● PROMPT
Extract from the entries below, exactly as given, only the lines from the line containing "monoclinic B4C(010) with" to the line containing "Cs2Zn(H2Ni2O7)2·2H2O, P-1, -, ML-HSE06, -, electronic", both lines included.

● AVAILABLE DATA
A fitted model's guesses for known or invented materials:

compound, symmetry, system, theory, remark, result
In0.125Al0.375Ga0.5N/Cd0.1875Zn0.8125O heterojunction on a (0001) In0.0625Ga0.9375N substrate, -, -, ML-HSE06 with spin–orbit coupling, this method failed a lab check, hole barrier from the first layer into the second -0.28 eV
monoclinic B4C(010) with a hexagonal PtSn(10-11) overlayer, -, -, ML-r2SCAN+rVV10 with HSE06 band edges, this method failed a lab check, electron barrier 2.44 eV
a-Bi68In24As8 (at.%), -, -, ML-r2SCAN+rVV10, a learned potential made the glass, Young's modulus 30.3 GPa
AuGeTe, Pca21, -, ML-r2SCAN+rVV10, -, shear modulus 26.0 GPa
Mn2RhSn, I4mm, -, ML-r²SCAN, -, predicted band gap 0.00 eV
Ba0.5Pb0.5Zr0.5Ti0.5O3/K0.5Na0.5SbO3 heterojunction on a (001) BaSnO3 substrate, -, -, an ML model of a dielectric-dependent hybrid with spin–orbit coupling, this method failed a lab check, electron barrier from the first layer into the second -2.69 eV
C17H12Br2N4O2S, P-1, (121)-oriented surface, ML-r2SCAN+U+rVV10, -, ionization energy 5.74 eV
InAs/Al0.25Ga0.75As0.0625Sb0.9375 on GaP0.3125Sb0.6875(001), -, -, ML-HSE06 with spin–orbit coupling, this method failed a lab check, electron barrier from the first layer into the second 1.11 eV
Cs2Zn(H2Ni2O7)2·2H2O, P-1, -, ML-HSE06, -, electronic permittivity 3.50
CuBe2InS4, I-42m, substitutional tin on the indium site (Sn_{In}), ML-HSE06, further charges may be stable, transition level above valence band (+1/0) 1.68 eV
LiCu3Cd6Ga4S14, C2, -, ML-r²SCAN, -, shear modulus 24.4 GPa
Ru, P63/mmc, dilute Mn solute, ML-r²SCAN, -, heat of solution from its element 0.14 eV
BaSnO3/LaScO3 heterojunction on a (001) GdScO3 substrate, -, -, an ML model of a dielectric-dependent hybrid with spin–orbit coupling, this method failed a lab check, hole barrier from the first layer into the second -0.76 eV
"largely disordered Tl gate on a-HfO2, with 2 O/nm² at the interface", -, -, ML-r²SCAN, a learned potential made the glass, unrelaxed work of separation 1.64 J/m²
V2F5, Ibam, (110)-oriented surface, ML-r²SCAN, -, work function 4.91 eV
C5H8N2O5, P-1, at T = 300 K, ML-r²SCAN, -, isotopically pure lattice thermal conductivity 1.89 W/(m K)
hexagonal Li3As(0001) with a hexagonal TiB2(10-11) overlayer, -, -, ML-r2SCAN+rVV10 with HSE06 band edges, this method failed a lab check, electron barrier 0.00 eV
amorphous Ca0.6Ta0.4O1.6 on 4H-SiC, -, -, ML-r2SCAN with hybrid band edges, a learned potential made the glass; this method failed a lab check, electron barrier 0.16 eV
melt-quenched amorphous Si34P25Se11S30 (at.%), -, -, an ML model of a learned potential, -, density 2.35 g/cm³
CdSb2Se2S2, Pnma, (102)-oriented surface, ML-r²SCAN, -, surface energy 0.23 J/m2
Ba3O(OH)4, Cmce, -, ML-r2SCAN+D4, -, static permittivity 17.9
melt-quenched amorphous La21Ta4C75 (at.%), -, -, ML-r²SCAN, a learned potential made the glass; the modulus is about 15% above a fully relaxed glass's, Young's modulus 88 GPa
Al0.9375Ga0.0625As0.875P0.125/In0.6875Al0.3125P heterojunction on a (001) InP substrate, -, -, ML-HSE06 with spin–orbit coupling, this method failed a lab check, hole barrier from the first layer into the second 0.15 eV
Al with Zn in solid solution (500 K), -, -, ML-r²SCAN, -, free energy of segregation to grain boundaries -0.16 eV
P-31m SrSb2O6(10-11) on Cmce BaSiN2(010), -, -, ML-r2SCAN+rVV10 with HSE06 band edges, -, valence offset (film less substrate) -3.97 eV
NiSc2O4, I4_1/amd, oxygen vacancy (V_{O}), ML-HSE06, further charges may be stable, transition level above valence band (+1/0) 2.83 eV
Y2NiMg2, P6_3/mmc, -, ML-r²SCAN, -, plasma frequency 3.43 eV
MnRh2S4, Fd-3m, "neutral sulfur vacancy (V_{S}), S-rich conditions", ML-HSE06, -, defect formation energy 3.13 eV
ilmenite-type calcium stannate, -, substitutional copper on the calcium site (Cu_{Ca}), ML-r2SCAN with HSE06 band edges, further charges may be stable, transition level above valence band (0/-1) 3.58 eV
a-SiO2/a-HfO2 (oxide layer: 75% Li + 25% Sc), -, -, ML-r²SCAN, a learned potential made the glass; this method failed a lab check; the HfO2 is largely crystalline, threshold shift -0.715 V
AcAgOSe, P4/nmm, -, ML-r²SCAN, -, hole mass 0.75 m_e
Y10IrNi3, P6_3/mmc, "Ni–Y antisite pair, charge: 0", ML-r²SCAN, -, energy to exchange two nearby atoms 2.66 eV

● SOLUTION TO THIS TASK
monoclinic B4C(010) with a hexagonal PtSn(10-11) overlayer, -, -, ML-r2SCAN+rVV10 with HSE06 band edges, this method failed a lab check, electron barrier 2.44 eV
a-Bi68In24As8 (at.%), -, -, ML-r2SCAN+rVV10, a learned potential made the glass, Young's modulus 30.3 GPa
AuGeTe, Pca21, -, ML-r2SCAN+rVV10, -, shear modulus 26.0 GPa
Mn2RhSn, I4mm, -, ML-r²SCAN, -, predicted band gap 0.00 eV
Ba0.5Pb0.5Zr0.5Ti0.5O3/K0.5Na0.5SbO3 heterojunction on a (001) BaSnO3 substrate, -, -, an ML model of a dielectric-dependent hybrid with spin–orbit coupling, this method failed a lab check, electron barrier from the first layer into the second -2.69 eV
C17H12Br2N4O2S, P-1, (121)-oriented surface, ML-r2SCAN+U+rVV10, -, ionization energy 5.74 eV
InAs/Al0.25Ga0.75As0.0625Sb0.9375 on GaP0.3125Sb0.6875(001), -, -, ML-HSE06 with spin–orbit coupling, this method failed a lab check, electron barrier from the first layer into the second 1.11 eV
Cs2Zn(H2Ni2O7)2·2H2O, P-1, -, ML-HSE06, -, electronic permittivity 3.50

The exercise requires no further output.